§ Your objective
Starting at the line that contains "According to r²SCAN, intermetallic" and ending at the line that contains "First-principles data", the lines below are to be given again exactly, with nothing added.

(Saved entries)
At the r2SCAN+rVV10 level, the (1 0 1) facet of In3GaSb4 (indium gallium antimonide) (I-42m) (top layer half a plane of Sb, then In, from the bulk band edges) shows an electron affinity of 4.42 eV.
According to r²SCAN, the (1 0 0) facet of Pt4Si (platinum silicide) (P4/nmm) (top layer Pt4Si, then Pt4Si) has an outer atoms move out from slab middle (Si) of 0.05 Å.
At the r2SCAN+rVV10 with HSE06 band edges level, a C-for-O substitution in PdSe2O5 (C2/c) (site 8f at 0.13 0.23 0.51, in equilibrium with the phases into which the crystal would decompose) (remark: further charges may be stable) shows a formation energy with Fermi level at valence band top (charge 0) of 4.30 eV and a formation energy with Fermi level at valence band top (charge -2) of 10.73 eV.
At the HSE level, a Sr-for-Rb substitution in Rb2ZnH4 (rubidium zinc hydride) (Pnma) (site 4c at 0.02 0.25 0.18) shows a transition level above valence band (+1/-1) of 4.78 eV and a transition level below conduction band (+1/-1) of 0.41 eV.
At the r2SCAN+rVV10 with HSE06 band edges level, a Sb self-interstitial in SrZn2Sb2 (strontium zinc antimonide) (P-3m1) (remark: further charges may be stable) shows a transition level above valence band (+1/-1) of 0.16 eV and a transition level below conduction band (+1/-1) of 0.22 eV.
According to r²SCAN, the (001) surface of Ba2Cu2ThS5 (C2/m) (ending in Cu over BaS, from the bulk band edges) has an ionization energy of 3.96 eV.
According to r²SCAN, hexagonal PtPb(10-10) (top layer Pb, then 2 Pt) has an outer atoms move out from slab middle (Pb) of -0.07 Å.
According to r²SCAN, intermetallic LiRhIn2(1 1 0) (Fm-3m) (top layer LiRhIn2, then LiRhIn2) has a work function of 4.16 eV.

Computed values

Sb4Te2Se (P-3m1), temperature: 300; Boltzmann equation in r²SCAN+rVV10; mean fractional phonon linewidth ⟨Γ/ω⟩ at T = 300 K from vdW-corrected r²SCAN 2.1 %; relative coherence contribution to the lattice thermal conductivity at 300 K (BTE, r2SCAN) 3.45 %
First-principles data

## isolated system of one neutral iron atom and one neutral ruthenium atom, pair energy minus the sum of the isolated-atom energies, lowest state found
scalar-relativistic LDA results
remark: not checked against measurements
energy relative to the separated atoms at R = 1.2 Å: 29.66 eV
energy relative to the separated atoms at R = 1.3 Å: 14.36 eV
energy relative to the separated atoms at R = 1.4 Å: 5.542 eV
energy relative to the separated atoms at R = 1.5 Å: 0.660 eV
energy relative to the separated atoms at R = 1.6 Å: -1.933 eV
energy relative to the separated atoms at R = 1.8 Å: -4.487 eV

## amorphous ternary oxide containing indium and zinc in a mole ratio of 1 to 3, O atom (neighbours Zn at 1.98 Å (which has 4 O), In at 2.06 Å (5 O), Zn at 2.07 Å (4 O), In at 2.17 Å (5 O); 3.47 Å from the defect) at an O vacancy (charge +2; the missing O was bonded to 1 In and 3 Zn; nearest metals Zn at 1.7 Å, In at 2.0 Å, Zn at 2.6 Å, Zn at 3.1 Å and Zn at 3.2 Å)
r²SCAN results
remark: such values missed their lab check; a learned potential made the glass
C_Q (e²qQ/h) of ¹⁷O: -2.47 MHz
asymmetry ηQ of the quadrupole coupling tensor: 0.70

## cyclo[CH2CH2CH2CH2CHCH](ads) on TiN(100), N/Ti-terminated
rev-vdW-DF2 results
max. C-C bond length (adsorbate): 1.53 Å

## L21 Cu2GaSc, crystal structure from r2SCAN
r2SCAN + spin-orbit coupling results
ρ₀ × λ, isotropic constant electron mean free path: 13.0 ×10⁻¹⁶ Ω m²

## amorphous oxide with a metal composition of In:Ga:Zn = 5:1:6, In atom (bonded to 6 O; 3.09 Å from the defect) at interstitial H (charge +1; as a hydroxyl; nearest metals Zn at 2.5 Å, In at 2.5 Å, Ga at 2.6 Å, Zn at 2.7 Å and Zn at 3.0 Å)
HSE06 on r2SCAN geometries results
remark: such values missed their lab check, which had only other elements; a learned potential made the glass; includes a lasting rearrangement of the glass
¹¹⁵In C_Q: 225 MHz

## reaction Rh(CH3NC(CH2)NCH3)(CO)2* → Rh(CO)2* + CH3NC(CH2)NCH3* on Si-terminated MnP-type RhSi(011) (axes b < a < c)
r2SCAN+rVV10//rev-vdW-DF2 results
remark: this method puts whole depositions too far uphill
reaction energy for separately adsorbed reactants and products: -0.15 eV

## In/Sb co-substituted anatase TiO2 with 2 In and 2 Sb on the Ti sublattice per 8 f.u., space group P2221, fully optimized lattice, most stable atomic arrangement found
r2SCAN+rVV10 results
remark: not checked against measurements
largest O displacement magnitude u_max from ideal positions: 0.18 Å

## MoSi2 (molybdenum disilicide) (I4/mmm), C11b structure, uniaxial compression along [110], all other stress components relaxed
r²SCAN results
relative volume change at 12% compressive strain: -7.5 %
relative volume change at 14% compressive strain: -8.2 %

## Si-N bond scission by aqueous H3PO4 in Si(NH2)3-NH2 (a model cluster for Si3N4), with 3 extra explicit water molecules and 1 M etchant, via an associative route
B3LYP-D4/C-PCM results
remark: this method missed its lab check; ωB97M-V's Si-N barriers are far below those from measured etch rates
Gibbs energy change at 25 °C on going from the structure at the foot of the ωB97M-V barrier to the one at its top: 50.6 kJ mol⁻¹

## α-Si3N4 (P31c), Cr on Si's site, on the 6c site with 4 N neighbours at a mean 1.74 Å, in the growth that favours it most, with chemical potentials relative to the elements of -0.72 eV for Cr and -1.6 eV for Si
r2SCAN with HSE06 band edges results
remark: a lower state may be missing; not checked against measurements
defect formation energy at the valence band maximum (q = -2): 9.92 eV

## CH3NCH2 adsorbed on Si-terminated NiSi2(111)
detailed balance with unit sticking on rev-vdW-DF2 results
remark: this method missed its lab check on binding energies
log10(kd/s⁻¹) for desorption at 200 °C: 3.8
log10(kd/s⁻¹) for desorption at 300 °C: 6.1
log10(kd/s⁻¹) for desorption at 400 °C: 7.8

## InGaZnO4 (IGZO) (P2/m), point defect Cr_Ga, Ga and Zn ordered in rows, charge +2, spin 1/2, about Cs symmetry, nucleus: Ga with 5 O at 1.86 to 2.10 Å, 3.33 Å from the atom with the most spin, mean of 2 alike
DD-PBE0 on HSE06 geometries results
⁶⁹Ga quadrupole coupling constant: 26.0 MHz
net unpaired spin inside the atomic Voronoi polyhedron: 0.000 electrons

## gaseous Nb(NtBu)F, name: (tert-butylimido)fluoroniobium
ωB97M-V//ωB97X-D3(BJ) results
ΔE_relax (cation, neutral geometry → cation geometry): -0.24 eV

...

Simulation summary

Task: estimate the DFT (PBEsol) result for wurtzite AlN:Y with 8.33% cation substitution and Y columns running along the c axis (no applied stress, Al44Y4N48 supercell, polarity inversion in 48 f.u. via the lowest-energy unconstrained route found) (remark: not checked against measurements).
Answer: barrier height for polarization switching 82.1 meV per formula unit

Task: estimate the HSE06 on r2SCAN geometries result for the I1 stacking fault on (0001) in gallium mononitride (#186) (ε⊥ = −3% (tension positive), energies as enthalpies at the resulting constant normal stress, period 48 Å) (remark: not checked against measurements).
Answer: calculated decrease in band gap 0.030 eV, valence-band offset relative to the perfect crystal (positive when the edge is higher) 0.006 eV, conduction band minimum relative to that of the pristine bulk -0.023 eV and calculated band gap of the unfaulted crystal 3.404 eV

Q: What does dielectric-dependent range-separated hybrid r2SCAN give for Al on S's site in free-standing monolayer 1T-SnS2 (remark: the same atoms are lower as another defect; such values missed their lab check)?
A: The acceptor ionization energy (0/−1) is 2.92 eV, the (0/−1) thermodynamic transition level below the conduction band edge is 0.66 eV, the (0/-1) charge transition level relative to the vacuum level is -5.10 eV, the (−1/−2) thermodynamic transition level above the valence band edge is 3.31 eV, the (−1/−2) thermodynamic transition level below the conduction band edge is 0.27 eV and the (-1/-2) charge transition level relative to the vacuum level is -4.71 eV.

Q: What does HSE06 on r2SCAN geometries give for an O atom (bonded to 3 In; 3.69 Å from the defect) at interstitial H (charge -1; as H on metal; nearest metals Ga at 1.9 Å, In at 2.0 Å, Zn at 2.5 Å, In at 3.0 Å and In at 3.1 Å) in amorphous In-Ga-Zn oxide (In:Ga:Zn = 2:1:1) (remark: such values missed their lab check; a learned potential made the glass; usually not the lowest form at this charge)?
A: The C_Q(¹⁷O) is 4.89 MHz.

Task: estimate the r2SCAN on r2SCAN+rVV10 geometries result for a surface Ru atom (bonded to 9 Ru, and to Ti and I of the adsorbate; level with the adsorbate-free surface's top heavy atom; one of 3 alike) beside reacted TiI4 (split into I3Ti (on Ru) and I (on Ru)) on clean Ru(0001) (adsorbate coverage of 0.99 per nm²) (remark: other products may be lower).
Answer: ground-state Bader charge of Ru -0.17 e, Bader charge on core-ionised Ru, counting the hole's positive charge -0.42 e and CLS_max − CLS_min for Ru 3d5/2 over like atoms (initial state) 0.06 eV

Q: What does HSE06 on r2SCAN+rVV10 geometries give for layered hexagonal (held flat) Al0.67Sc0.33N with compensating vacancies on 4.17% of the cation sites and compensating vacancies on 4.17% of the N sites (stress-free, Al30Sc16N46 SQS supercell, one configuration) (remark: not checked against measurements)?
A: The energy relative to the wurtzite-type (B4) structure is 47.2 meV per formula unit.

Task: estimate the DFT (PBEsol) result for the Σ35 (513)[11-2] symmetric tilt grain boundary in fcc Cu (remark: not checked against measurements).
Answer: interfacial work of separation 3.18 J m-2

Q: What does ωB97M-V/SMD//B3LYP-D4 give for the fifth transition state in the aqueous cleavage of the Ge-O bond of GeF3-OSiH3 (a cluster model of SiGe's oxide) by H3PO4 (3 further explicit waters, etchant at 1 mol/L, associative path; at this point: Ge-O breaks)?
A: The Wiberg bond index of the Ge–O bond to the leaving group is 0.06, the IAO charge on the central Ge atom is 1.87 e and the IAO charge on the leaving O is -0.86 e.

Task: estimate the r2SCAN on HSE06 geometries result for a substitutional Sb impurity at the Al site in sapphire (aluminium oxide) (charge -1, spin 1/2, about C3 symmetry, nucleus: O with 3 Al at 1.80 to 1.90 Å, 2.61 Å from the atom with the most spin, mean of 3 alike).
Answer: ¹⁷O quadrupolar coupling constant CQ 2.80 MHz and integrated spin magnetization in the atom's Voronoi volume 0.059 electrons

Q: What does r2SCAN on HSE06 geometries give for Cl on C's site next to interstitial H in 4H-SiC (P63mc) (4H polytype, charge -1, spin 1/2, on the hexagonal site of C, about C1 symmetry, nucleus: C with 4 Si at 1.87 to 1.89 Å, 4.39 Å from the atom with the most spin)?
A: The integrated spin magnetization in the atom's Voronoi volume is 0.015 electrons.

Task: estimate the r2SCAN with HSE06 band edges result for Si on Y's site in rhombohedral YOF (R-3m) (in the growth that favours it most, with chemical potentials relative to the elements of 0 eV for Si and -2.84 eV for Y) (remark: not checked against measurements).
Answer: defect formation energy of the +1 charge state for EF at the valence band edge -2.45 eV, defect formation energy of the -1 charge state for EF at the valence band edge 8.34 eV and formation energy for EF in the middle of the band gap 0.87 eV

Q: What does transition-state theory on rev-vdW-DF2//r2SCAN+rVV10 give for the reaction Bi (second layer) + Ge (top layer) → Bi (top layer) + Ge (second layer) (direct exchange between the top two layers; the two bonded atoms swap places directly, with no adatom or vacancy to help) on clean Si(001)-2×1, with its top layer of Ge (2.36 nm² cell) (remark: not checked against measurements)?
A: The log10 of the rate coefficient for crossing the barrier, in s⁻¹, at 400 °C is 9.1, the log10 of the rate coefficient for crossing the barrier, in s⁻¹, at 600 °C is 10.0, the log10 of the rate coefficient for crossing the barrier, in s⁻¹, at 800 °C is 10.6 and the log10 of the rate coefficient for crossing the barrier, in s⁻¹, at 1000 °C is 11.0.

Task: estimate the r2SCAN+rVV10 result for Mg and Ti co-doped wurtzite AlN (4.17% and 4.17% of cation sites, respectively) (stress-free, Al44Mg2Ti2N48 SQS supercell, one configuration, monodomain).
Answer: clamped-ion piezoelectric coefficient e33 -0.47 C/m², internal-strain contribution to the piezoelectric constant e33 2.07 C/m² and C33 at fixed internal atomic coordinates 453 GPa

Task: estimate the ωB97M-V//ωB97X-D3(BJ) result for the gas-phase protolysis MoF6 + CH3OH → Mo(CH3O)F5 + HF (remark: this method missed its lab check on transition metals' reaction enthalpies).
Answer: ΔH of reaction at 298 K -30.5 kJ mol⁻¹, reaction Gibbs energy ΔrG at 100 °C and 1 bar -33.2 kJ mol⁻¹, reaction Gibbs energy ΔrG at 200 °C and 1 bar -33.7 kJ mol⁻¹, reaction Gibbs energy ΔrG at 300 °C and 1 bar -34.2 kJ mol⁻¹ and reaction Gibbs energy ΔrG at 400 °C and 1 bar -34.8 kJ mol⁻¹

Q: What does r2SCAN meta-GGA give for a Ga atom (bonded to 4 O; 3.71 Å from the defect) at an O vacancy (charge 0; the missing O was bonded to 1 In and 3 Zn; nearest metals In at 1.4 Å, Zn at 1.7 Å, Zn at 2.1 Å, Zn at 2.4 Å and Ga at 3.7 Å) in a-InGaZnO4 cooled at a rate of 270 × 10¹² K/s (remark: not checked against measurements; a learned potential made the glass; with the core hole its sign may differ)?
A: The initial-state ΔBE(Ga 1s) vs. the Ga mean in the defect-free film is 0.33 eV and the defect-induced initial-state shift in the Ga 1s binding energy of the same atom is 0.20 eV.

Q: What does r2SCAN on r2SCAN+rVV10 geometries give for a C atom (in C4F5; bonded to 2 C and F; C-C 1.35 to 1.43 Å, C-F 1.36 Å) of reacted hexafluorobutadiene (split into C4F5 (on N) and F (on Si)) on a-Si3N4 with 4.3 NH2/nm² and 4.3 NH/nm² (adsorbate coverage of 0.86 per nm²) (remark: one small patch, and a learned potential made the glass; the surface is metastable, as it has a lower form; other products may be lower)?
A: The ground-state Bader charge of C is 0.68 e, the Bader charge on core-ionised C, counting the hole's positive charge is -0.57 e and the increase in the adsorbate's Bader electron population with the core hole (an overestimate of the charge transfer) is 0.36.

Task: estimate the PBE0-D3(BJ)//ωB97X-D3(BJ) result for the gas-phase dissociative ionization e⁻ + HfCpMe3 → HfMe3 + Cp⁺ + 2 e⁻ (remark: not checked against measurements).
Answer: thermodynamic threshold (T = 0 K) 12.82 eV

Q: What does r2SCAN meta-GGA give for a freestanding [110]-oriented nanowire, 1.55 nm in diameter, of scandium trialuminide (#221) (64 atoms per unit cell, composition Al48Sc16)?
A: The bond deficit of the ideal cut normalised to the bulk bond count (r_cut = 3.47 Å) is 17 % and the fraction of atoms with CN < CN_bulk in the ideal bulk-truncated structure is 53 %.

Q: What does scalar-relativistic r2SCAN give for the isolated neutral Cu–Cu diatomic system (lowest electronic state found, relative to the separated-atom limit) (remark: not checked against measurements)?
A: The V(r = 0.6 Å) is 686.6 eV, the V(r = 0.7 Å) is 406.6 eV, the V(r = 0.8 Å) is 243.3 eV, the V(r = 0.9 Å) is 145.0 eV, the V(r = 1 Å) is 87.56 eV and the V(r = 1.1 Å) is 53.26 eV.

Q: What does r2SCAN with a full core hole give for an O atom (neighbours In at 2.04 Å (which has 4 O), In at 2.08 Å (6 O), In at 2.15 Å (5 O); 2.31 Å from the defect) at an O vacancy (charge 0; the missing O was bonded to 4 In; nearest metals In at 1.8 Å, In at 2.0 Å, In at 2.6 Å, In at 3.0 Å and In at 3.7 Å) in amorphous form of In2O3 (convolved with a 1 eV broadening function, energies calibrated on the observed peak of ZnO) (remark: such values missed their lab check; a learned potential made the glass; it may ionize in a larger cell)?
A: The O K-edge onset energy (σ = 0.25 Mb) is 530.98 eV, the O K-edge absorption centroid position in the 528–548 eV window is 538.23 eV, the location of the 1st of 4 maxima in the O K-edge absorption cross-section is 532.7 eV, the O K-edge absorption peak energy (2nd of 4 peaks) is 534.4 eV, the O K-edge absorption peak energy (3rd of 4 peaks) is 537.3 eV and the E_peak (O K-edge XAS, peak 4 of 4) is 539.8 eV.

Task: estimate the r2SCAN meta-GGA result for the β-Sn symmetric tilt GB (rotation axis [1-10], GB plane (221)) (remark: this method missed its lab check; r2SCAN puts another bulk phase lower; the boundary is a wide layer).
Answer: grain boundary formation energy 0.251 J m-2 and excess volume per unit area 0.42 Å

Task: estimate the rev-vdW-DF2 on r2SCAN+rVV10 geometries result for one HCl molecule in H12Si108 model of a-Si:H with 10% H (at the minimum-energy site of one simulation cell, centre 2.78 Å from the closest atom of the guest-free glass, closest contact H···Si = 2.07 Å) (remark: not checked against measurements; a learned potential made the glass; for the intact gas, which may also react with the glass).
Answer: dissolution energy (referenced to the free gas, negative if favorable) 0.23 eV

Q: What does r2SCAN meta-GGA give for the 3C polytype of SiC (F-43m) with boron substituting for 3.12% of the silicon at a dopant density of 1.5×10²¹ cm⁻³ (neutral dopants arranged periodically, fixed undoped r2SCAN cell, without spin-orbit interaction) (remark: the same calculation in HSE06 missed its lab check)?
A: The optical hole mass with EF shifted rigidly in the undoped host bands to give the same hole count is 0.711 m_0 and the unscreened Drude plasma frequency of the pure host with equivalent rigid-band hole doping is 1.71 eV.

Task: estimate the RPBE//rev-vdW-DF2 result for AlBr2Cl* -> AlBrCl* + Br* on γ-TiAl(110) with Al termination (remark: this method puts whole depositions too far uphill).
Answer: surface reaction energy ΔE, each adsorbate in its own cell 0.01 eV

§ Exercise output
According to r²SCAN, intermetallic LiRhIn2(1 1 0) (Fm-3m) (top layer LiRhIn2, then LiRhIn2) has a work function of 4.16 eV.

Computed values

Sb4Te2Se (P-3m1), temperature: 300; Boltzmann equation in r²SCAN+rVV10; mean fractional phonon linewidth ⟨Γ/ω⟩ at T = 300 K from vdW-corrected r²SCAN 2.1 %; relative coherence contribution to the lattice thermal conductivity at 300 K (BTE, r2SCAN) 3.45 %
First-principles data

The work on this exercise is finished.